ASSIGNMENT:
From the records below, copy out each line that has the word "barrier".
***** MATERIAL SUPPLIED
Q: What does r2SCAN give for NbVB3 [Cmcm]?
A: The ΔE_f is -0.82 eV/atom.

Task: estimate the r2SCAN result for SrZnAsF [P4/nmm].
Answer: fluorine electric field gradient (V_zz) 0.58 ×10²¹ V/m² and η of the EFG at F 0.00

Task: estimate the r2SCAN result for SrPd3AuIn [P-6m2].
Answer: number of 4d electrons per palladium atom in filled states 9.4, DOS-weighted average of E − E_F over occupied Pd 4d states -2.61 eV, number of 5d electrons per gold atom in filled states 9.7, DOS-weighted average of E − E_F over occupied Au 5d states -4.55 eV, number of 5s electrons per indium atom in filled states 1.3 and DOS-weighted average of E − E_F over occupied In 5s states -5.95 eV

Task: estimate the r2SCAN result for ZrCu5Al7 [Imm2].
Answer: average Bader volume per Zr atom 16.1 Å^3, average Bader volume per Cu atom 17.6 Å^3 and average Bader volume per Al atom 11.4 Å^3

Computed values

When monoclinic Sr2CoRuO6 (strontium cobalt ruthenium oxide) (C2/m) is calculated with r²SCAN, the heat of formation is -2.08 eV/atom. When triclinic ScAs2I9 (P1) is calculated with r2SCAN+rVV10, the heat of formation is -0.61 eV/atom. We ran r²SCAN on hexagonal AgTa7S14 (silver tantalum sulfide) (P63/m) and found that its heat of formation is -1.15 eV/atom. We ran r2SCAN+rVV10 on CsNi3Ge3 (P-3m1) (no spin) and found that its heat of formation is -0.20 eV/atom.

Computed values

compound, space group, functional, computed band gap [eV]
SrScAs, P4/nmm, vdW-DF3-opt2, 0.00
Sr6Mg3Zn2Cu, Cmmm, DFT-HSE06, 0.00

DFT (r2SCAN) gives the Mg$_{3}$InN (310) surface (space group Pm-3m) a surface formation energy of 0.96 J/m2.

DFT (r2SCAN) gives the (100) surface of TiAuGa2 (space group P4/mmm) a surface formation energy of 1.45 J/m2.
Simulation summary

| compound | method | remark | Schottky barrier Φn [eV] | Schottky barrier Φp [eV] | lab value |
|---|---|---|---|---|---|
| cubic HfRu (100)/tetragonal PtS (101) | r²SCAN+rVV10 with HSE06 band edges | this method failed a lab check: a barrier's change between two metals on one substrate | 0.787 | 0.780 | - |
| Au on ZnS(110) | r²SCAN with HSE06 band edges | this method failed a lab check: a barrier's change between two contacts on one III–V crystal; this method failed a lab check: a barrier's change between two nitrides or other such compounds on Si or Ge | 1.60 | 1.76 | Au on ZnS: Schottky barrier for electrons 2 eV (300 K, n-type) |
**********
RESPONSE BOX:
| compound | method | remark | Schottky barrier Φn [eV] | Schottky barrier Φp [eV] | lab value |
| cubic HfRu (100)/tetragonal PtS (101) | r²SCAN+rVV10 with HSE06 band edges | this method failed a lab check: a barrier's change between two metals on one substrate | 0.787 | 0.780 | - |
| Au on ZnS(110) | r²SCAN with HSE06 band edges | this method failed a lab check: a barrier's change between two contacts on one III–V crystal; this method failed a lab check: a barrier's change between two nitrides or other such compounds on Si or Ge | 1.60 | 1.76 | Au on ZnS: Schottky barrier for electrons 2 eV (300 K, n-type) |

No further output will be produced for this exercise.